**Instructions to follow:** Tally the lines below containing "density" and report only the total.

• • • • •

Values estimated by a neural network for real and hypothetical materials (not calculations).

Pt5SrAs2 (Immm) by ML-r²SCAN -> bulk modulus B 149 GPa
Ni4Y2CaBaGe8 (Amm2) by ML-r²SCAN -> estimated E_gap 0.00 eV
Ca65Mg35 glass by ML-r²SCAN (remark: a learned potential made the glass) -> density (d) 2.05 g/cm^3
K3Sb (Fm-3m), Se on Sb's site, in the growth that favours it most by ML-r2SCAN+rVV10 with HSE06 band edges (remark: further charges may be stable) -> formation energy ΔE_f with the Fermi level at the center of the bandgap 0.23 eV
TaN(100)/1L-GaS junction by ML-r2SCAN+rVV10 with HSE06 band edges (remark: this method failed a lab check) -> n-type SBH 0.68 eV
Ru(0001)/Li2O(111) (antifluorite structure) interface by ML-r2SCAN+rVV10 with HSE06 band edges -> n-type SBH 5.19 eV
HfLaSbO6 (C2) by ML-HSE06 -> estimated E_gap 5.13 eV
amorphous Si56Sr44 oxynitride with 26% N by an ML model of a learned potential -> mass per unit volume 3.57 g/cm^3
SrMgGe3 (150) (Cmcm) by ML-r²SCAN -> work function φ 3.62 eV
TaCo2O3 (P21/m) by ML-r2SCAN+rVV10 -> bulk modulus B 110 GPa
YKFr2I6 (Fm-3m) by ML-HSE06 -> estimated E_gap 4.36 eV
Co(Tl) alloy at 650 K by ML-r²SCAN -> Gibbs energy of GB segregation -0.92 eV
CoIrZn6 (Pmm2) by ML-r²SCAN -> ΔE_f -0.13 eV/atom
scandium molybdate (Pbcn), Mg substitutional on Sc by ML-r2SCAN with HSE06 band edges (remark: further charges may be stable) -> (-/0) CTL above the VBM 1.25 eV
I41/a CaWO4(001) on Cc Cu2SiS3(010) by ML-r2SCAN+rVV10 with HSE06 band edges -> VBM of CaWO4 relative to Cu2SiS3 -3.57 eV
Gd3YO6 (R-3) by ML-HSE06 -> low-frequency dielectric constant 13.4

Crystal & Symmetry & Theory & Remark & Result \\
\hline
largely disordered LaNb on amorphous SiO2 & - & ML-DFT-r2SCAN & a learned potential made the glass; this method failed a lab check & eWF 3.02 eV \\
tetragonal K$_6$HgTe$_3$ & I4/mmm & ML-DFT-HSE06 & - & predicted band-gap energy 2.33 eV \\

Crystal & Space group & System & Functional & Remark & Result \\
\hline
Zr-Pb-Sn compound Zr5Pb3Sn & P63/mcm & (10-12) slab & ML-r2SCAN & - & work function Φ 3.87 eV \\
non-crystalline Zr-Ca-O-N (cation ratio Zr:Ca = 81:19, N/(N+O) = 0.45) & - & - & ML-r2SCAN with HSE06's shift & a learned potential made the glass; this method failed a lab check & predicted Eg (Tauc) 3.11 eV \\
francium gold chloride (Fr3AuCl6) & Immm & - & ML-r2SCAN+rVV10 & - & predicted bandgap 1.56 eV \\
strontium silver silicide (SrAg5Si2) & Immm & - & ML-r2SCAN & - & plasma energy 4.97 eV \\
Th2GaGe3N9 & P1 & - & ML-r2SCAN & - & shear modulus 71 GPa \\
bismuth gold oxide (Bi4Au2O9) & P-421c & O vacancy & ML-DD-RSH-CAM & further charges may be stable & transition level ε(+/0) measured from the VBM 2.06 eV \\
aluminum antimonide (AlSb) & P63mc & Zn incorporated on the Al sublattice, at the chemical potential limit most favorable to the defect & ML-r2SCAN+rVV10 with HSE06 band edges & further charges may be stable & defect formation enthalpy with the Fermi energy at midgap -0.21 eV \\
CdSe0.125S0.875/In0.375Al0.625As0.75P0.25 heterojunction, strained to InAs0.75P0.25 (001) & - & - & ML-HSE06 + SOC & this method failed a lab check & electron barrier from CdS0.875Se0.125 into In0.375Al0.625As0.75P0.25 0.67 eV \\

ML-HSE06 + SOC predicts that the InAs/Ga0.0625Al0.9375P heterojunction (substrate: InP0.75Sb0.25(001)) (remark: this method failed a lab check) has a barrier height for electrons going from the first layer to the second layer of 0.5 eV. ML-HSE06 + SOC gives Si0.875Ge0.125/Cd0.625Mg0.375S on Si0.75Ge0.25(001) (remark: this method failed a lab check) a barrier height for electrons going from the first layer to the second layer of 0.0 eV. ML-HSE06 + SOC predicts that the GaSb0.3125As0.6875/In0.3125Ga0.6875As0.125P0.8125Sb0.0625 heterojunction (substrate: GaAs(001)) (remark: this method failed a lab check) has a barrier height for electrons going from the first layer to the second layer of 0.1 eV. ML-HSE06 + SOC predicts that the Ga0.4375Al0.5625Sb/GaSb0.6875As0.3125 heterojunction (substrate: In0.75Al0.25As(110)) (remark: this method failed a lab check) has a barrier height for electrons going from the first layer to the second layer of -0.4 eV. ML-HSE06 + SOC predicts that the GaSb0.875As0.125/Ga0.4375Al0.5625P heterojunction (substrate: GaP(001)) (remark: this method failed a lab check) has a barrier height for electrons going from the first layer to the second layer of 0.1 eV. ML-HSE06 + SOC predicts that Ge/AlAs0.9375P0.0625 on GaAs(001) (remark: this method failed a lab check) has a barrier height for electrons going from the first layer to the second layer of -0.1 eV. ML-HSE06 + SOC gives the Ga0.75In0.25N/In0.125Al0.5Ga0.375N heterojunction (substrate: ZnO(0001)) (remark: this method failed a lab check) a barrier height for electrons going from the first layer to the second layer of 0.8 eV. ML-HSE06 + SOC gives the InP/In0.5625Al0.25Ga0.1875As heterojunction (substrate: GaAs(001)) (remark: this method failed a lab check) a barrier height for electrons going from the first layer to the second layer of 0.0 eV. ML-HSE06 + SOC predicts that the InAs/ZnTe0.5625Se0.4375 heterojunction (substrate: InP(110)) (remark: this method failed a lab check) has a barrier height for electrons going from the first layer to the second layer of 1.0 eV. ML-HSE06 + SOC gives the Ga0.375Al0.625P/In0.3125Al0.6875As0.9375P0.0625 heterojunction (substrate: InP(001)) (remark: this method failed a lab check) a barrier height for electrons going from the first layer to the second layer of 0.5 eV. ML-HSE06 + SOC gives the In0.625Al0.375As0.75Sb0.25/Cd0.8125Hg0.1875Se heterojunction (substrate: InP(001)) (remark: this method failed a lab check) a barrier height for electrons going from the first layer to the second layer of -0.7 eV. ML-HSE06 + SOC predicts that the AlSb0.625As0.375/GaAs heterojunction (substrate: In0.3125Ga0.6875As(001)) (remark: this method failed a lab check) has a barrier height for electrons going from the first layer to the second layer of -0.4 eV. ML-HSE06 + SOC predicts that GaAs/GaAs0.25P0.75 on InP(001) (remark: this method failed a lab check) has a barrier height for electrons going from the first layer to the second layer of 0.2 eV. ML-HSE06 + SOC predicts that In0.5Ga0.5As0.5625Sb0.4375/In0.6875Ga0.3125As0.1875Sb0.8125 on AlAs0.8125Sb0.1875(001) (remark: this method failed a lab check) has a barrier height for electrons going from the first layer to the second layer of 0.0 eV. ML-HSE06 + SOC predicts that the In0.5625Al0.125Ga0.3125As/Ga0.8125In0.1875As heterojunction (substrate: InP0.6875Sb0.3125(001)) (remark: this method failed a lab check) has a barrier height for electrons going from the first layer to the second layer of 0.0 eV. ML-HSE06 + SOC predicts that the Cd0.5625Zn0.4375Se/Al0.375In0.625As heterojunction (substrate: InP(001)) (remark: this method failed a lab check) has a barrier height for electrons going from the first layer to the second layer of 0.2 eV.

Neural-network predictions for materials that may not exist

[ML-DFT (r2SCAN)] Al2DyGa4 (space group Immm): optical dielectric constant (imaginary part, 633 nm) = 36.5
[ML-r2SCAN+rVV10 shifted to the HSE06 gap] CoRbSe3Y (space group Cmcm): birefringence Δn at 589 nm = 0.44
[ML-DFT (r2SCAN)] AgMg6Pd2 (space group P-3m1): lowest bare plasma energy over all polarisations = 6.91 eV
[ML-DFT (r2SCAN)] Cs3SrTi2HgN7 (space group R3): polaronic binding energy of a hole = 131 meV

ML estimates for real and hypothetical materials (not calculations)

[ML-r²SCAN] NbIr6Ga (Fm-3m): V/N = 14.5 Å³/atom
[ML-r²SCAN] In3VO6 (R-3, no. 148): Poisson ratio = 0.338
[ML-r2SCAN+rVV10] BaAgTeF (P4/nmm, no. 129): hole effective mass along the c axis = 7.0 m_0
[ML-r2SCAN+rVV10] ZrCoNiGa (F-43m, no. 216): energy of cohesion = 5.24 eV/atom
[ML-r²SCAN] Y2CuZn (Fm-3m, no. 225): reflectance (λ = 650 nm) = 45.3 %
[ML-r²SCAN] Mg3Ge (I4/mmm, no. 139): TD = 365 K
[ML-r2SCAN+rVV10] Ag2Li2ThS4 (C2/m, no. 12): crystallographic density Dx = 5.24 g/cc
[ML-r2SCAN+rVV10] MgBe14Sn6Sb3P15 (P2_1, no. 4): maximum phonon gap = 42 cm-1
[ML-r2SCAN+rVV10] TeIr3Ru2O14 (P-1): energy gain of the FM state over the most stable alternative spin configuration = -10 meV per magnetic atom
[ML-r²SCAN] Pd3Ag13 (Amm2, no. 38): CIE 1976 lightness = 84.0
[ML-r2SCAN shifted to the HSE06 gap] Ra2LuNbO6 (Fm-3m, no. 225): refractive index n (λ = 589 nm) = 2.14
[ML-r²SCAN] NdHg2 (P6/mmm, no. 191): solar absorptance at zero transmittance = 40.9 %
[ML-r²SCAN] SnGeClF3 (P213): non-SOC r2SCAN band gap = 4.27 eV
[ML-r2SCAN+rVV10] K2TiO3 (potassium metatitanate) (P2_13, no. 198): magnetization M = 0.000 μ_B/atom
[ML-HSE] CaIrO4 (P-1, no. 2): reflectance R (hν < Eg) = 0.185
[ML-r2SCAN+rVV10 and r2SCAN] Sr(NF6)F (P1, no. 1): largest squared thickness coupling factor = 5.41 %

• • • • •

**Answer:** 2